=== Task details ===
From the line with "A: The static relative permittivity ε_r is 18.7." through the line with "A: The static relative permittivity ε_r is 29.5.", inclusive, return each line of the data below exactly and leave the rest out.

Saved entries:
# Surrogate-model predictions for possibly hypothetical materials

Task: estimate the ML-r²SCAN result for AlTiSiZnOx glass (Al:Ti:Si:Zn = 48:27:19:6) (remark: a learned potential made the glass).
Answer: static relative permittivity ε_r 10.7

Q: What does ML-r²SCAN give for Ge–As–Se glass (43 at.% Ge, 21 at.% As and 36 at.% Se) (remark: a learned potential made the glass)?
A: The static relative permittivity ε_r is 18.7.

Q: What does ML-r²SCAN give for GeSnZrLaOx glass (Ge:Sn:Zr:La = 36:27:22:15) (remark: a learned potential made the glass)?
A: The static relative permittivity ε_r is 14.8.

Q: What does ML-r²SCAN give for Si-Ca-B-Al-O-N glass (cation ratio Si:Ca:B:Al = 63:18:11:8, N/(N+O) = 0.46) (remark: a learned potential made the glass)?
A: The static relative permittivity ε_r is 8.0.

Q: What does ML-r²SCAN give for SiTaHfOx glass (Si:Ta:Hf = 37:33:30) (remark: a learned potential made the glass)?
A: The static relative permittivity ε_r is 10.5.

Q: What does ML-r²SCAN give for Ge–Si–Sb–Te glass (15 at.% Ge, 7 at.% Si, 18 at.% Sb and 60 at.% Te) (remark: a learned potential made the glass)?
A: The static relative permittivity ε_r is 29.5.

Q: What does ML-r²SCAN give for Al–Ti glass (83 at.% Al and 17 at.% Ti, 2.229 g/cc) (remark: a learned potential made the glass)?
A: The static relative permittivity ε_r is 16.3.

Task: estimate the ML-r²SCAN result for TaTiAlNbOx glass (Ta:Ti:Al:Nb = 50:29:14:7) (remark: a learned potential made the glass).
Answer: static relative permittivity ε_r 19.2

=== Exercise answer ===
A: The static relative permittivity ε_r is 18.7.

Q: What does ML-r²SCAN give for GeSnZrLaOx glass (Ge:Sn:Zr:La = 36:27:22:15) (remark: a learned potential made the glass)?
A: The static relative permittivity ε_r is 14.8.

Q: What does ML-r²SCAN give for Si-Ca-B-Al-O-N glass (cation ratio Si:Ca:B:Al = 63:18:11:8, N/(N+O) = 0.46) (remark: a learned potential made the glass)?
A: The static relative permittivity ε_r is 8.0.

Q: What does ML-r²SCAN give for SiTaHfOx glass (Si:Ta:Hf = 37:33:30) (remark: a learned potential made the glass)?
A: The static relative permittivity ε_r is 10.5.

Q: What does ML-r²SCAN give for Ge–Si–Sb–Te glass (15 at.% Ge, 7 at.% Si, 18 at.% Sb and 60 at.% Te) (remark: a learned potential made the glass)?
A: The static relative permittivity ε_r is 29.5.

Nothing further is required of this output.